• **PROBLEM DETAILS**
If a line below includes the string "HISS", copy it.
##### SUPPLIED ENTRIES
Computed values

compound, space group, case, method, calculated electronic band gap [eV]
WMoSTe3, No. 11, "sheet, number of layers: 1", DFT-HSE06, 1.61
The (1 0 0) surface plane of caesium uranate (Cs$_{2}$UO$_{4}$) (I4/mmm) (d$_{slab}$ = 10.9 Å) was studied in PBEsol+U, where its surface energy equals 0.49 J/m². Within PBEsol+D3(BJ), Na6LaLuAs4 (C2/m) is found to have a hole mass (harmonic mean over directions) of 0.513 m_e. Within HSE06, the (100) surface of TiRu4Ge3 (I4/mmm) (10.6 Å film) (remark: doubtful) is found to have a density of states within about 0.2 eV of the Fermi level of 0.352 states/eV per atom. Mo$_{6}$Ag (Fmmm) was studied in AM05 (remark: doubtful: it includes the strain energy of another functional's geometry), where its energy of formation equals 0.14 eV per atom.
Within HSE, AlB2-type titanium diboride is found to have a density of states within about 0.4 eV of the Fermi level of 0.109 states/eV per atom. A neutral H interstitial in ScPt12Sn3 (space group P4/mmm) (32-atom cell) was studied in AM05, where its density of states within about 0.4 eV of the Fermi level equals 0.371 states/eV per atom. Mg₃Hf₂TiPd₆ (space group Cmmm, orthorhombic) was studied in HSE, where its density of states within about 0.4 eV of the Fermi level equals 0.477 states/eV per atom. Within AM05, a Hᵢ⁰ center in Sc₂Se (space group P3̄m1, trigonal) (supercell of 27 atoms) is found to have a density of states within about 0.4 eV of the Fermi level of 1.065 states/eV per atom. Within MVS, a Te_Sb⁰ center in AuSbTe₂ (space group Cmmm, orthorhombic) (supercell of 32 atoms) is found to have a density of states within about 0.4 eV of the Fermi level of 0.415 states/eV per atom. Ta₂Si (ditantalum silicide) (space group I4/mcm, tetragonal) was studied in AM05, where its density of states within about 0.4 eV of the Fermi level equals 0.588 states/eV per atom. Within GGA-PBEsol, a neutral Sn vacancy in CaLa2SnN (space group P4/mmm) (30-atom cell) is found to have a density of states within about 0.4 eV of the Fermi level of 0.607 states/eV per atom. Within AM05, Se substituting for Te in MgPtTe (space group F-43m) (1 in 8) is found to have a density of states within about 0.4 eV of the Fermi level of 0.192 states/eV per atom.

Simulation summary

With r²SCAN, we obtain for La2B8O15 (P2/c) a shear modulus of 124 GPa and a Young's modulus of 304 GPa.

With GGA-PBEsol, we obtain for Ta3V6WGe2 (P3m1) a shear modulus of 81 GPa and a Young's modulus of 215 GPa.

With r²SCAN, we obtain for BaZr2N3 (P-3m1, #164) a shear modulus of 115 GPa and a Young's modulus of 281 GPa.

With r²SCAN, we obtain for AlVO4 (P-1) a shear modulus of 60 GPa and a Young's modulus of 155 GPa.

With r2SCAN+U, we obtain for RbCrTiV2O8 (Cm, #8) a shear modulus of 64 GPa and a Young's modulus of 169 GPa.

Calculations on Ni2Al3Si (R3m, #160) with r²SCAN yield a shear modulus of 60 GPa and a Young's modulus of 158 GPa.

Calculations on manganese metasilicate clinopyroxene with r2SCAN+U yield a shear modulus of 48 GPa and a Young's modulus of 121 GPa.

Calculations on ReFe3Si4 (Im-3m, #229) with r²SCAN yield a shear modulus of 120 GPa and a Young's modulus of 314 GPa.

Calculations on Ba6Sn2NH (Fm-3m, #225) with r²SCAN yield a shear modulus of 23 GPa and a Young's modulus of 55 GPa.

Calculations on PdPtBe2 (P4/mmm, #123) with r²SCAN yield a shear modulus of 85 GPa and a Young's modulus of 223 GPa.

Calculations on B2 PdIn with r2SCAN+rVV10 yield a shear modulus of 38 GPa and a Young's modulus of 104 GPa.

Calculations on Ni2AlB2 (Cmmm, #65) with r²SCAN yield a shear modulus of 100 GPa and a Young's modulus of 258 GPa.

Computed values

According to r²SCAN+rVV10, individual Ru atom on a free-standing 1H-WS<sub>2</sub> monolayer in which O occupies one S site of the upper S plane (deposited from above, final relaxed position) (remark: this method missed its lab check) has a vertical displacement from the sheet midplane, upward positive of 2.62 Å. At the HSE level, the complex formed by a vacant Zn site and Ga-site Si (Va<sub>Zn</sub>–Si<sub>Ga</sub>) in monoclinic InGaZnO<sub>4</sub> [P2/m] (Ga and Zn ordered in rows, charge 0, spin 1/2, about C1 symmetry, nucleus: In with 6 O at 2.10 to 2.28 Å, 4.59 Å from the atom with the most spin) (remark: this charge is never the stable one; the isotropic part lacks core polarization) shows an indium-115 isotropic HFC constant of -13.8 MHz and an axial hyperfine parameter b for indium-115 (with A∥ = a + 2b) of 0.43 MHz. At the ωB97X-D3(BJ) level, gaseous MoO(HCOO)Cl3 shows a μ<sub>tot</sub> of 1.17 D. According to HSE06-D3//r²SCAN+rVV10, Si(nPr)Cl3 adsorbed on Si(100)-(2×1), with one OH and one H on each dimer, and every OH on the same side of the row (undissociated, 0.85 molecules/nm²) (remark: not checked against measurements) has an E<sub>ads</sub> (negative for stable adsorption) of -0.58 eV.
Simulation summary

crystal & space group & method & formation energy [eV per atom] \\
\hline
CaCo2Ge2 & I4/mmm, #139 & DFT-PBE & -0.5 \\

Simulation summary

amorphous SiO2 with 4.1 OH per nm², MoCl5 adsorbed on a full inhibitor layer of butylphosphonic acid (bound by BuPO3H2 + OH* → PC4H10O3* + H2O; 3.4 per nm²), 1.45 nm² cell / rev-vdW-DF2//r2SCAN+rVV10 (remark: not checked against measurements; one patch of a glass that a learned potential made; the slab has a lower form) / adsorption energy for molecular (undissociated) adsorption, negative if favorable -0.63 eV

Simulation summary

[optB88-vdW] 3R-Nb2CS2, two-dimensional (2D) nanosheet, 3-layer slab: work function = 5.75 eV
[DFT (PBEsol)] fcc Fe [Fm-3m], (001) surface, 3.5 Å film (remark: not the ground state): work function = 4.53 eV [measured: Fe (γ, Fm-3m): work function = 4.31 eV (thermionic)]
crystal  system  theory  areal ballistic conductance for transport normal to the (001) plane [×10¹⁵ S/m²]  areal ballistic conductance for transport normal to the (100) plane [×10¹⁵ S/m²]  areal ballistic conductance for transport normal to the (110) plane [×10¹⁵ S/m²]  areal ballistic conductance for transport normal to the (101) plane [×10¹⁵ S/m²]  areal ballistic conductance for transport normal to the (111) plane [×10¹⁵ S/m²]
D022 NbGa3  structure optimized with r2SCAN  r2SCAN with spin–orbit coupling  0.126  0.121  0.119  0.127  0.123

1. H6 K1 Mn1 Na1 in F4̄3m: LDA (VWN) net spin moment 0.33 μ_B/atom
2. Mg5Ag6Pb in C2/m: r²SCAN ρ 7.153 g/cm^3, ⟨dNN⟩ 2.824 angstrom, average distance d_avg from Pb to the 14 nearest atoms 3.170 angstrom
3. NbW8 in I4/mmm, (100) surface, 14.3 Å film: GGA-PBEsol surface energy 4.38 J/m²
4. ZrIrCo4 in F-43m, Rh substituting for Co, 1 in 16: PBEsol+DMFT largest long-lived d-shell local moment in the paramagnetic state 0.699 μB, largest instantaneous d-electron local moment 1.572 μB
5. α-NbPd₃, point defect Li_Pd (site 1 of 2), 16.7% Li: HSE12s D(E) averaged from about 0.4 eV below to about 0.4 eV above EF 0.396 states/eV per atom
6. O6 Sn1 Ti2 in P3̄1m, (101̄0) surface plane, 13.0 Å film: HISS+SOC theoretical Eg 4.12 eV
7. Co1 Fe6 Ni1 in P4/mmm: GGA-PBEsol D(E) averaged from about 0.4 eV below to about 0.4 eV above EF 0.918 states/eV per atom, spin polarization near EF -30.40 %, largest local spin magnetic moment μ_spin 2.589 μB, magnetocrystalline anisotropy K per atom (K > 0 for an easy axis) -0.001 meV atom⁻¹, volumetric magnetocrystalline anisotropy Kmc (positive for easy axis, negative for easy plane) -0.021 MJ/m³, orbital moment of the most magnetic element 0.046 μB
8. Co2 Mo1 Ti3 in P4/mmm: MACE-MPA-0 (machine-learned potential) bulk modulus 165 GPa
9. SrNiGe3 in I4mm: HSE (remark: doubtful: it includes the strain energy of another functional's geometry) ΔHf -0.45 eV per atom
10. Na8SbSe7 in Cm, far pair: HISS theoretical energy of the lowest unoccupied state relative to the highest occupied state 0.000 eV
11. Bi2 Ga1 Hf3 Zr3 in P6̄2m, neutral point defect v_Bi, 27-atom cell, from the pure elements: PET-OMat-S (machine-learned potential) formation energy 3.14 eV
12. Ag3 Cu4 in I4/mmm, (100) surface plane, 5.7 Å film: EAM (force field) surface energy 1.20 J/m²
13. Al1 Ga2 P1 Sb2 in I4̄m2, neutral point defect Sb_Ga, 30-atom cell: DD-PBE0 theoretical largest eigenvalue gap in the neighborhood of the Fermi level 0.680 eV, theoretical energy of the lowest unoccupied state relative to the highest occupied state 0.680 eV
14. ilmenite-type ZnTiO3 in R-3, Si substituting for O, 1 in 24: GGA-PBEsol (remark: doubtful: the cells may differ in a second way, such as a distortion that only some of them made, so their differences needn't come from the stated change) theoretical largest eigenvalue gap in the neighborhood of the Fermi level 1.685 eV, theoretical energy of the lowest unoccupied state relative to the highest occupied state 0.730 eV [experiment: undoped ZnTiO3 (R-3): band gap 3.06 eV]
15. Ag2 Al2 S1 Te3 in C2: MACE-MPA-0 (machine-learned potential) ΔHf -0.46 eV per atom
16. Ag1 Se4 Si1 Sn1 in C2: HSE theoretical Eg 0.00 eV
First-principles data

[GGA-PBEsol] CrRh2Co(100) surface (space group I4/mmm), film 3.7 angstroms in thickness (remark: doubtful): magnetization M = 0.2 μ_B/atom
[r²SCAN] CaPt3B (space group P4mm), O substituting for B, 1 in 8: density of states within about 0.4 eV of the Fermi energy = 0.351 states/eV per atom
[AM05] hexagonal Ni3In, antimony-on-indium substitution (Sb_In), 1 out of 6 (remark: doubtful: it includes the strain energy of another functional's geometry): substitutional energy = -0.7 eV
[r2SCAN+D3(BJ)] La6Sn3O2(101) surface (space group I4/mmm), film 14.3 angstroms in thickness: calculated bandgap energy = 0.0 eV
[Stillinger-Weber (force field)] HgZn2SSe2 (space group Cm): compression modulus = 69 GPa
[HSE] ScHfP2(11-20) surface (space group R-3m), film 12.9 angstroms in thickness: density of states within about 0.2 eV of the Fermi energy = 0.346 states/eV per atom
[HSE] ordered Ge1.5Si1.5N4 (space group P-6), bismuth-on-silicon substitution (Bi_Si), 1 out of 6 (remark: doubtful: a missing or small moment may come from starting with too little spin, or none): calculated largest spacing between adjacent energy levels near the Fermi level = 1.575 eV, calculated E_LUMO − E_HOMO = 0.000 eV, net spin magnetic moment per cell = 0.000 μB, largest on-site spin moment = 0.000 μB
[WC] MoRu6 (space group C2/m): density of states within about 0.2 eV of the Fermi energy = 1.083 states/eV per atom
[HSE] Cd3Ga2GeO8 (space group Cm), neutral oxygen vacancy (V_O) (site 5 of 8), 28 atoms per supercell, pure elements as reference (remark: doubtful: it includes the strain energy of another functional's geometry): formation energy = 2.7 eV
[r²SCAN] ordered Sc0.25Al0.75N (space group Amm2), neutral aluminum vacancy (V_Al) (site 1 of 2), 64 atoms per supercell, pure elements as reference: formation energy = 9.1 eV
[GGA-PBEsol] Zn3Ga2Ge3N8 (space group P-4), neutral Ga vacancy (site 1 of 2), 32-atom cell: net spin magnetic moment per cell = 3 μB, largest on-site spin moment = 0.484 μB
[GGA-PBEsol] ScTi2Co3 (space group P4/mmm), neutral cobalt antisite on the titanium site (Co_Ti), 24 atoms per supercell, pure elements as reference: formation energy = 1.5 eV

La2GeSiTe (R3m) was studied in PBEsol, where its phonon-limited resistivity at 300 K equals 46.9 μΩ cm.
Within r²SCAN+rVV10, BaAl2TeI6 (Cc) is found to have a formation energy of -1.09 eV/atom.
Hf2N2Se (P63/mmc) (temperature: 300) was studied in Boltzmann equation in r²SCAN+rVV10, where its mean lattice thermal conductivity at 300 K by the Boltzmann equation in r2SCAN equals 18.48 W/(m K).
ScTc3C (Pm-3m) was studied in r2SCAN, where its width of the hyperbolic range of photon energy equals 0.00 eV, its chroma C* equals 9, its lightness L* equals 73, its redness a* equals -1, its yellowness b* equals -9 and its least plasma energy over polarisations equals 5.39 eV.
TiNbAl2 (P4/mmm) was studied in r²SCAN, from the Fermi surface, where its mean plasma frequency equals 5.26 eV.
Na3VO4 (Pmn21) was studied in r2SCAN, where its density equals 2.60 g/cm³, its energy above competing phases equals -101 meV/atom and its cohesive energy equals 4.75 eV/atom. Measurements on Na3VO4 (cubic) find a density of 2.722 g/cm³.
Al(HF2)F2 (Cccm) was studied in r2SCAN, where its formation energy equals -3.10 eV/atom.
CrSbS3 (Pnma) was studied in r²SCAN, averaged at 300 K, where its mean hole mass equals 0.90 mₑ.
Within r2SCAN, NaAu2Si2 (I4/mmm) is found to have a density of 8.43 g/cm³, an energy above competing phases of 75 meV/atom, a cohesive energy of 3.60 eV/atom and a states at Fermi level of 0.34 per eV per atom.
Within PBEsol, for the best-conducting or the mean polarisation, ScSn4 (Cmcm) (wavelength: 633, thickness: 10) is found to have an energy of the lowest plasmon for the best-conducting or the mean polarisation of 13.86 eV.
Within r²SCAN+rVV10, InTe (P4/nmm) is found to have a net magnetic moment of 0.00 μB/atom.
Within PBE, BaHfN2 (P4/nmm) is found to have a volume of 18.2 Å³/atom.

Computed values

Compound & Space group & Theory & Nearest-neighbour bond length d(H–O) [Å] & Nearest-neighbour bond length d(P–O) [Å] & Nearest-neighbour bond length d(Li–O) [Å] & Nearest-neighbour bond length d(Sc–O) [Å] \\
\hline
monoclinic Li2ScHP2O8 & P21 & r2SCAN meta-GGA & 1.04 & 1.52 & 1.94 & 2.05 \\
##########
• **FINISHED TASK**
6. O6 Sn1 Ti2 in P3̄1m, (101̄0) surface plane, 13.0 Å film: HISS+SOC theoretical Eg 4.12 eV
10. Na8SbSe7 in Cm, far pair: HISS theoretical energy of the lowest unoccupied state relative to the highest occupied state 0.000 eV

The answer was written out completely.